* Exercise goal *
In the listing that follows, the range to quote begins at the line that has "InGaZnO4 in the" and ends after the line that has "indium gallium oxide"; quote it verbatim and add nothing.

*** Data records Section Begins ***

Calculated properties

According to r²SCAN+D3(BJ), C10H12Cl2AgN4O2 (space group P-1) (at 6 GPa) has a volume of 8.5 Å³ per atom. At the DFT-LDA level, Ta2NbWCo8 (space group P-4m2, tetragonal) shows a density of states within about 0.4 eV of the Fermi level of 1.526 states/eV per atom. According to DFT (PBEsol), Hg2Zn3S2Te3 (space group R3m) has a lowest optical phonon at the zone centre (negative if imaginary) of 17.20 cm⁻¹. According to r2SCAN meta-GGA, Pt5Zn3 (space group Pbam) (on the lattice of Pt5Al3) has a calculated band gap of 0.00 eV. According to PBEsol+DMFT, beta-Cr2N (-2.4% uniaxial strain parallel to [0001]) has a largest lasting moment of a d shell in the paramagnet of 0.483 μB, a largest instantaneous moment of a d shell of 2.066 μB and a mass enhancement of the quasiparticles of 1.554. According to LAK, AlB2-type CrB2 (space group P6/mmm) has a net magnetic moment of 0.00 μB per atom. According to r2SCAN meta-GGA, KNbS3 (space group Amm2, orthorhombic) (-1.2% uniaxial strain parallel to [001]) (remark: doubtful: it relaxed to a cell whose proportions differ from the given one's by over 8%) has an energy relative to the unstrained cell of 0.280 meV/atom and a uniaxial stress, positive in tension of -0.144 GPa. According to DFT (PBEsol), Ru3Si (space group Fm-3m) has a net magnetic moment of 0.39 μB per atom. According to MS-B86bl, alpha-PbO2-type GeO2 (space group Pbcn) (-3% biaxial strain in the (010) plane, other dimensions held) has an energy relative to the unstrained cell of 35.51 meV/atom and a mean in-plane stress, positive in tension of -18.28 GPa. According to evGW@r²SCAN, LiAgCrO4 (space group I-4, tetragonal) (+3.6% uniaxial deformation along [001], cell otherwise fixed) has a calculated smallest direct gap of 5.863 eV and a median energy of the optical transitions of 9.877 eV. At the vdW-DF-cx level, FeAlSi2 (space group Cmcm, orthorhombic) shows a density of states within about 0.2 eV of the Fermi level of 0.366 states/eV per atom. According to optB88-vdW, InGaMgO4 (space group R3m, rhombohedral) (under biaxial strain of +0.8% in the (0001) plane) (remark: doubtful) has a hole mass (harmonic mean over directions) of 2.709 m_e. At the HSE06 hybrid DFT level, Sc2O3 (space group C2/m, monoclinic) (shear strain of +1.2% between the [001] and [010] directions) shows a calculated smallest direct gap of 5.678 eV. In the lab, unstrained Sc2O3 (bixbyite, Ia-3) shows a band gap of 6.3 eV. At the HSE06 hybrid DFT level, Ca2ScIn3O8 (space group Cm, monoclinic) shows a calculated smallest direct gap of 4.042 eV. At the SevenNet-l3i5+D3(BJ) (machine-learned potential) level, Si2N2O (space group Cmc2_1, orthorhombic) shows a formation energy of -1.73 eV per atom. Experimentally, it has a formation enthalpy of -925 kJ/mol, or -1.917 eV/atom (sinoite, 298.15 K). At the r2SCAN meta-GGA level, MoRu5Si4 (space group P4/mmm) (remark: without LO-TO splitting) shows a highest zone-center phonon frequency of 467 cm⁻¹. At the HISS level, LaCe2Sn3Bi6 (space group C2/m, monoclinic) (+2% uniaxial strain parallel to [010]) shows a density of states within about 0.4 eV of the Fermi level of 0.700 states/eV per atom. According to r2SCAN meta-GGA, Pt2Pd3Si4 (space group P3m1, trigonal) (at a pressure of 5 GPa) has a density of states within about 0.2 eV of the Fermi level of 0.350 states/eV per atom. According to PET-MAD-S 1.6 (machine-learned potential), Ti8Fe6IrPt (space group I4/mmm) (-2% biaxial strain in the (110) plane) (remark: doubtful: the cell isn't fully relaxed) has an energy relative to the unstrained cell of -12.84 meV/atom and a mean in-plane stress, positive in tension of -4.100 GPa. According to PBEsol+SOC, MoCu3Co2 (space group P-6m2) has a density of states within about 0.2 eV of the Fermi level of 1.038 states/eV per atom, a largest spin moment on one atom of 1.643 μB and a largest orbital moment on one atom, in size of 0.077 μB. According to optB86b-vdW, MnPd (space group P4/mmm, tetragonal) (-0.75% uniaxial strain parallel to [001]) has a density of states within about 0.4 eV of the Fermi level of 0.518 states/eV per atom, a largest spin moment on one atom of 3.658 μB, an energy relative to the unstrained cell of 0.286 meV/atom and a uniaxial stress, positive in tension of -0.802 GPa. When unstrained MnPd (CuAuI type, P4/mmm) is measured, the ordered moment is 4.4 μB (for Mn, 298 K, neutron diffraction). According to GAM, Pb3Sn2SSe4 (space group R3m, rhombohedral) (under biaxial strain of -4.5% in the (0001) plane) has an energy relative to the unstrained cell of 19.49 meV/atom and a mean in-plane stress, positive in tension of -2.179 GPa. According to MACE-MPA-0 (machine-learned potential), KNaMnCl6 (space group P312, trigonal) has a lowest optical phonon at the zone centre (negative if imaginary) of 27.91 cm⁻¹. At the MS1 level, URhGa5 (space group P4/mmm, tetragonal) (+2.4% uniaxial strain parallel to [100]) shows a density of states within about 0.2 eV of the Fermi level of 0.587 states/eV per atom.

*** Data records Section Ends ***
*** Data records Section Begins ***

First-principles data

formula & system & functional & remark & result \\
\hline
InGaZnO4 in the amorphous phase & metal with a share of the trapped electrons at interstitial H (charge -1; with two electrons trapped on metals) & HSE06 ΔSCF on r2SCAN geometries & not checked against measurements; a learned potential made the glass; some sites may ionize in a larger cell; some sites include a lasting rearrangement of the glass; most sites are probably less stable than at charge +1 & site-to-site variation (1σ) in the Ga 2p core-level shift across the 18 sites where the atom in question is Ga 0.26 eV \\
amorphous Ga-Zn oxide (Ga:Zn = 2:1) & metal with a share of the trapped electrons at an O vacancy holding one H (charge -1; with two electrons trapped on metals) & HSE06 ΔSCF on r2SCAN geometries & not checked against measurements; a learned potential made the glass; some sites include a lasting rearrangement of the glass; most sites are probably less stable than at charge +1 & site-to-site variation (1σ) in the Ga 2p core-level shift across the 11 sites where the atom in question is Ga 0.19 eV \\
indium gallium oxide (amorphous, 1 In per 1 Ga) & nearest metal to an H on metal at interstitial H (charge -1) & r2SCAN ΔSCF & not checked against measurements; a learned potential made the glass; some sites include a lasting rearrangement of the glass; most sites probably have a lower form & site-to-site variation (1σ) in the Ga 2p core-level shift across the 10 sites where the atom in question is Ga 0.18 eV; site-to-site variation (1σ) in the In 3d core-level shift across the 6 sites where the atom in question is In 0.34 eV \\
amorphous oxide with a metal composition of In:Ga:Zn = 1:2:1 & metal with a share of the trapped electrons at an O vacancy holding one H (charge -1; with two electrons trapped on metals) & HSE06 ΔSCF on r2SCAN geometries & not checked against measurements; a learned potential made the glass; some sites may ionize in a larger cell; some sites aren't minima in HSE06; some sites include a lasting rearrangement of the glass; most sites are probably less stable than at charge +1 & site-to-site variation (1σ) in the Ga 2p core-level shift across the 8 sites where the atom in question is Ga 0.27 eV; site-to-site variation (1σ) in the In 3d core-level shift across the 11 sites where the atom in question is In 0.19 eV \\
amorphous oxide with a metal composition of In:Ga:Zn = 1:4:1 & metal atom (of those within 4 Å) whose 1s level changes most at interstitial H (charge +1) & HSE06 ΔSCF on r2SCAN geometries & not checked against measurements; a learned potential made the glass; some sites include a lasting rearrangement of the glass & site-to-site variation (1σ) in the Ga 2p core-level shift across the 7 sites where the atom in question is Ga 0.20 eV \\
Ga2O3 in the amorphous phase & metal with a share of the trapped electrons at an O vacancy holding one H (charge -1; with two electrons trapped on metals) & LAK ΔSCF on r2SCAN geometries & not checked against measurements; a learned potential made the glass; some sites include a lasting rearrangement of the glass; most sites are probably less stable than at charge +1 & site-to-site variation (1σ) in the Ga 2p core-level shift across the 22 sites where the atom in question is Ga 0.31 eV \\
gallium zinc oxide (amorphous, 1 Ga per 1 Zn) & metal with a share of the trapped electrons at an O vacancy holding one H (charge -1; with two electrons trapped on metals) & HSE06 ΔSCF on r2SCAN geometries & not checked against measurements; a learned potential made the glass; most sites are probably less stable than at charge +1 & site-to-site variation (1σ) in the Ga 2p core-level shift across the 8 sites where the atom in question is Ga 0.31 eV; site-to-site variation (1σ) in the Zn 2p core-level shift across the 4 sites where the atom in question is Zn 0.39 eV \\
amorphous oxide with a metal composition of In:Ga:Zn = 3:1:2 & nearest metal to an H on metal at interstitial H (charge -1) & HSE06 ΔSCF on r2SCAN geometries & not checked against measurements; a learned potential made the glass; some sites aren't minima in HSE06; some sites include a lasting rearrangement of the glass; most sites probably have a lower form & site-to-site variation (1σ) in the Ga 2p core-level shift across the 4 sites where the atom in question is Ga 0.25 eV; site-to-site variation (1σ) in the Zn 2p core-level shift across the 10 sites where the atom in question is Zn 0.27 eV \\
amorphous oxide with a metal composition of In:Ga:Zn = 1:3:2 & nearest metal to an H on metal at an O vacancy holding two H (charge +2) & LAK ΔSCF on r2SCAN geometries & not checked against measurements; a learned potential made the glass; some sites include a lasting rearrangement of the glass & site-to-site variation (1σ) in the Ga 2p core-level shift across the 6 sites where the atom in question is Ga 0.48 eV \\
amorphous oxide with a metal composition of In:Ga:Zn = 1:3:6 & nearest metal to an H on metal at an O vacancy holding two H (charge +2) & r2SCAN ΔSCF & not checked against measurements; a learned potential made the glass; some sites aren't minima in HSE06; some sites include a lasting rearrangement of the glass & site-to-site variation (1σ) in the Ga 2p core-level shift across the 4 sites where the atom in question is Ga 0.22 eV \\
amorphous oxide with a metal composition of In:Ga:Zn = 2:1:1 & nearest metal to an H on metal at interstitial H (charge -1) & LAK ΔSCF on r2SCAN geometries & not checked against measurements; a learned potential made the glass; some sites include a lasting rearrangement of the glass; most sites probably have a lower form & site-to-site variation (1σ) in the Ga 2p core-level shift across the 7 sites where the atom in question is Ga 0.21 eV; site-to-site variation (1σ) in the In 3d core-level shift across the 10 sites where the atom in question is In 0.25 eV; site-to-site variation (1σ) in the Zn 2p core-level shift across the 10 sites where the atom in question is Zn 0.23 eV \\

*** Data records Section Ends ***
*** Data records Section Begins ***

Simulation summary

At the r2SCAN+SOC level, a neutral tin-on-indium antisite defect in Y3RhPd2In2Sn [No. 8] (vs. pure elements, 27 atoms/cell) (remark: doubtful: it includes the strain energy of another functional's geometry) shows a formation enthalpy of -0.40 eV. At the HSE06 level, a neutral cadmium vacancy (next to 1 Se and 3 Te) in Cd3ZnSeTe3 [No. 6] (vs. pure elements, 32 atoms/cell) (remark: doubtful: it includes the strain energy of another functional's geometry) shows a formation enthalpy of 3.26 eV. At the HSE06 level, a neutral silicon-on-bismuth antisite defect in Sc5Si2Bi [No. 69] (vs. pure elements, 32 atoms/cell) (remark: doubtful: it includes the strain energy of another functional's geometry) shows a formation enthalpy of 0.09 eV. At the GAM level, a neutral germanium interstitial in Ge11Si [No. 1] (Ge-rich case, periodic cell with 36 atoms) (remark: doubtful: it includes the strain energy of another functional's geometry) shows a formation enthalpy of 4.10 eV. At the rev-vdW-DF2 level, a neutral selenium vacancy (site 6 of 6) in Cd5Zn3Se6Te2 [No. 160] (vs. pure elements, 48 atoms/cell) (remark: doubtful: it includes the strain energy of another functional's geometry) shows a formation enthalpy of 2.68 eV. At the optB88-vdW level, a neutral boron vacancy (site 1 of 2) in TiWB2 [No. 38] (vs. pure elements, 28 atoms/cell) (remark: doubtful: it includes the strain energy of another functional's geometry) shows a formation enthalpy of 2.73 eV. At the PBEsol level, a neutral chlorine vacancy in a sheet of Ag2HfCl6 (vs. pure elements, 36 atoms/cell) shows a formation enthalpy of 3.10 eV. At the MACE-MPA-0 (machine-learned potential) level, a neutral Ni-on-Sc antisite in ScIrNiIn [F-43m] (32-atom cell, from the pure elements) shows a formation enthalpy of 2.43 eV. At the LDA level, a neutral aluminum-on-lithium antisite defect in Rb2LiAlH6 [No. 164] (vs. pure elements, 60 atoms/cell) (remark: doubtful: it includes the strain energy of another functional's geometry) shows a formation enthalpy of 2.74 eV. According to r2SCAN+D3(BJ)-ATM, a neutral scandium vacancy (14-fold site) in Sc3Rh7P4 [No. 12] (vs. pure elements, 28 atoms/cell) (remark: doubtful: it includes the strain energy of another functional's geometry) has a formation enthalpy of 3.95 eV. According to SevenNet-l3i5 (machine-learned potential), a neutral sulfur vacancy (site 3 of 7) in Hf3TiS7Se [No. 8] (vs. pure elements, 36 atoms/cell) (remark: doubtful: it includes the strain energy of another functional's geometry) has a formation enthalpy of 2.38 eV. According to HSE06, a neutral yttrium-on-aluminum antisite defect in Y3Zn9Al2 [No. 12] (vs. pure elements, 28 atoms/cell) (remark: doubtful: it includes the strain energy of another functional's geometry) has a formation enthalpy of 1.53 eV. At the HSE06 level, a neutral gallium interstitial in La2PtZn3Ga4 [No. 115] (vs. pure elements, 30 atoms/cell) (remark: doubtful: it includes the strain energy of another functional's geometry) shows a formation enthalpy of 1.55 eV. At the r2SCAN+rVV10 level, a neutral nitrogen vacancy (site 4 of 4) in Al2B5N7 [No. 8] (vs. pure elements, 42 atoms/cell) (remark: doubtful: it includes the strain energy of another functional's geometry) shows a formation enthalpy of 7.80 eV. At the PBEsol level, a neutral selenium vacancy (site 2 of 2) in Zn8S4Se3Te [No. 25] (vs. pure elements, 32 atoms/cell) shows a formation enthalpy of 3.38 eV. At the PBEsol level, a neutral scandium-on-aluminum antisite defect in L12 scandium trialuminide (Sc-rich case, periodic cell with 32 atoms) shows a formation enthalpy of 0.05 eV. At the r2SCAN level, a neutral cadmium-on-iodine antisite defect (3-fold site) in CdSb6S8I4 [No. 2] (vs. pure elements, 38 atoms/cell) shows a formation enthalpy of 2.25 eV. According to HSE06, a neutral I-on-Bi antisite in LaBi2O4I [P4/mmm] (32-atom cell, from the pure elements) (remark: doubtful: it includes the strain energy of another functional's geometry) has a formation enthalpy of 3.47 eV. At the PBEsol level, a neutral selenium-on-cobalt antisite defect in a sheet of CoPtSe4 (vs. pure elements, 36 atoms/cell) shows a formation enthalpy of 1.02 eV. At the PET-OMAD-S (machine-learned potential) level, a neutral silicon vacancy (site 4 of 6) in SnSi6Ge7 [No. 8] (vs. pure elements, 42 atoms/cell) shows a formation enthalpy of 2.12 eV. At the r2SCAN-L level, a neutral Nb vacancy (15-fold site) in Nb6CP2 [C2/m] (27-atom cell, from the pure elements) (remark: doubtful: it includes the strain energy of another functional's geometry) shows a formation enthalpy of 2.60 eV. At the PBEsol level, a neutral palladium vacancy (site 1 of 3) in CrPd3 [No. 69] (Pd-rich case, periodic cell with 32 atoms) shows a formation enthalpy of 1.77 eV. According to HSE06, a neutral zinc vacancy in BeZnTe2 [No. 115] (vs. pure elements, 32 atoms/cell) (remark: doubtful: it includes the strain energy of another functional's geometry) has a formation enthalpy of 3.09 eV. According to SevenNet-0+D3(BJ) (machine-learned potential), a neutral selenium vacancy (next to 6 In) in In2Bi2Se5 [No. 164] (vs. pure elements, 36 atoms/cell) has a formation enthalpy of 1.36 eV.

*** Data records Section Ends ***

* Response to the exercise *
InGaZnO4 in the amorphous phase & metal with a share of the trapped electrons at interstitial H (charge -1; with two electrons trapped on metals) & HSE06 ΔSCF on r2SCAN geometries & not checked against measurements; a learned potential made the glass; some sites may ionize in a larger cell; some sites include a lasting rearrangement of the glass; most sites are probably less stable than at charge +1 & site-to-site variation (1σ) in the Ga 2p core-level shift across the 18 sites where the atom in question is Ga 0.26 eV \\
amorphous Ga-Zn oxide (Ga:Zn = 2:1) & metal with a share of the trapped electrons at an O vacancy holding one H (charge -1; with two electrons trapped on metals) & HSE06 ΔSCF on r2SCAN geometries & not checked against measurements; a learned potential made the glass; some sites include a lasting rearrangement of the glass; most sites are probably less stable than at charge +1 & site-to-site variation (1σ) in the Ga 2p core-level shift across the 11 sites where the atom in question is Ga 0.19 eV \\
indium gallium oxide (amorphous, 1 In per 1 Ga) & nearest metal to an H on metal at interstitial H (charge -1) & r2SCAN ΔSCF & not checked against measurements; a learned potential made the glass; some sites include a lasting rearrangement of the glass; most sites probably have a lower form & site-to-site variation (1σ) in the Ga 2p core-level shift across the 10 sites where the atom in question is Ga 0.18 eV; site-to-site variation (1σ) in the In 3d core-level shift across the 6 sites where the atom in question is In 0.34 eV \\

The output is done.